### Task goal
Out of the material that follows, write out exactly the lines from the line with "[r2SCAN+rVV10] hydroxylated α-Al2O3(0001), with" to the line with "[rev-vdW-DF2] 4H-SiC(0001) with", both ends included, and no others.
========
[rev-vdW-DF2] amorphous SiO2 surface carrying 4.1 × 10¹⁴ OH/cm², band of the O-H stretch of hydrogen-bonded OH bonded to Si (the 2nd highest in wavenumber of 3 such; one mode per cell) at the reacting site before the step O-H* + SiMe3Cl → O-SiMe3* + HCl, simulation cell of 1.5 nm² (remark: one small patch, and a learned potential made the glass): mean length of the stretching bonds = 0.985 Å
[rev-vdW-DF2] β-Si3N4(0001) with 6.0 NH2 and 6.0 NH per nm², band of the antisymmetric N-H stretch of hydrogen-bonded NH2 bonded to Si (one mode per cell) at the reacting site after the step N-H* + HfCp(NMe2)3 → N-Hf(C5H5)(NMe2)2* + HNMe2, 1.5 nm² cell (remark: the product may have lower forms): mean length of the stretching bonds = 1.022 Å
[r2SCAN+rVV10] hydroxylated (-111) surface of monoclinic HfO2 with 2.3 terminal OH/nm² and 2.3 bridging OH/nm², band of the symmetric C-O stretch of O bonded to C and Hf (mixed with the C-C stretch of C bonded to C and two O; skeletal bend at C bonded to C and two O; one mode per cell) at the reacting site after the step OH* + CF3COOH → O2CCF3* + H2O, simulation cell of 1.3 nm² (remark: the product may have lower forms): mean length of the stretching bonds = 1.259 Å, Cartesian force constant between the bond's two atoms (along the bond) = 45.4 eV/Å², share of the named motion in the band = 43 %
[PBEsol] otherwise H-terminated Si(110), band of the Si-H stretch of SiH3 bonded to Ge (one mode per cell) at the reacting site before the step SiH3* → SiH* + H2(g) (at two bonded surface atoms (Ge-SiH3 and Ge-H)), simulation cell of 1.3 nm²: mean length of the stretching bonds = 1.495 Å
[r2SCAN+rVV10] hydroxylated α-Al2O3(0001), with 15.3 bridging OH per nm², band of the O-H stretch of hydrogen-bonded OH bonded to two Al (one mode per cell) at the reacting site after the step O-H* + SiMe2(NMe2)2 → O-SiMe2(NMe2)* + HNMe2, 1.4 nm² cell (remark: the product may have lower forms): mean length of the stretching bonds = 0.990 Å, Cartesian force constant between the bond's two atoms (along the bond) = 34.5 eV/Å², hydrogen-bond length from H to N = 1.68 Å
[r2SCAN+rVV10] hydroxylated (-111)-oriented monoclinic ZrO2 surface with 4.5 × 10¹⁴ bridging OH/cm², band of the O-H stretch of OH bonded to two Zr (the higher in wavenumber of 2 such; one mode per cell) at the reacting site after the step O-H* + MoO2Cl2 → O-MoO2Cl* + HCl, simulation cell of 1.3 nm² (remark: the product may have lower forms): mean length of the stretching bonds = 0.960 Å, Cartesian force constant between the bond's two atoms (along the bond) = 50.4 eV/Å²
[rev-vdW-DF2] 4H-SiC(0001) with one Si–OH bond at every outermost Si atom, band of the Si-O stretch of OH bonded to Si (mixed with the motion of the slab's own bonds; the higher in wavenumber of 2 such; one mode per cell), simulation cell of 1.0 nm² (remark: an idealized termination): mean length of the stretching bonds = 1.670 Å
[PBEsol] bare (0001)-oriented Ru, band of the Mo-Cl stretch of Cl bonded to Mo (one mode per cell) at the reacting site after the step MoO2Cl2 → MoOCl2* + O*, simulation cell of 1.0 nm² (remark: the product may have lower forms): mean length of the stretching bonds = 2.264 Å
[r2SCAN+rVV10] otherwise H-terminated Ge(110), band of the Ge-H stretch of GeH bonded to three Ge (2 modes per cell) at the reacting site after the step GeH4(g) → GeH3* + H* (at two bonded surface atoms (bare Ge and bare Ge)), simulation cell of 1.4 nm² (remark: the product may have lower forms): mean length of the stretching bonds = 1.545 Å, Cartesian force constant between the bond's two atoms (along the bond) = 14.7 eV/Å²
========
### Output of the task
[r2SCAN+rVV10] hydroxylated α-Al2O3(0001), with 15.3 bridging OH per nm², band of the O-H stretch of hydrogen-bonded OH bonded to two Al (one mode per cell) at the reacting site after the step O-H* + SiMe2(NMe2)2 → O-SiMe2(NMe2)* + HNMe2, 1.4 nm² cell (remark: the product may have lower forms): mean length of the stretching bonds = 0.990 Å, Cartesian force constant between the bond's two atoms (along the bond) = 34.5 eV/Å², hydrogen-bond length from H to N = 1.68 Å
[r2SCAN+rVV10] hydroxylated (-111)-oriented monoclinic ZrO2 surface with 4.5 × 10¹⁴ bridging OH/cm², band of the O-H stretch of OH bonded to two Zr (the higher in wavenumber of 2 such; one mode per cell) at the reacting site after the step O-H* + MoO2Cl2 → O-MoO2Cl* + HCl, simulation cell of 1.3 nm² (remark: the product may have lower forms): mean length of the stretching bonds = 0.960 Å, Cartesian force constant between the bond's two atoms (along the bond) = 50.4 eV/Å²
[rev-vdW-DF2] 4H-SiC(0001) with one Si–OH bond at every outermost Si atom, band of the Si-O stretch of OH bonded to Si (mixed with the motion of the slab's own bonds; the higher in wavenumber of 2 such; one mode per cell), simulation cell of 1.0 nm² (remark: an idealized termination): mean length of the stretching bonds = 1.670 Å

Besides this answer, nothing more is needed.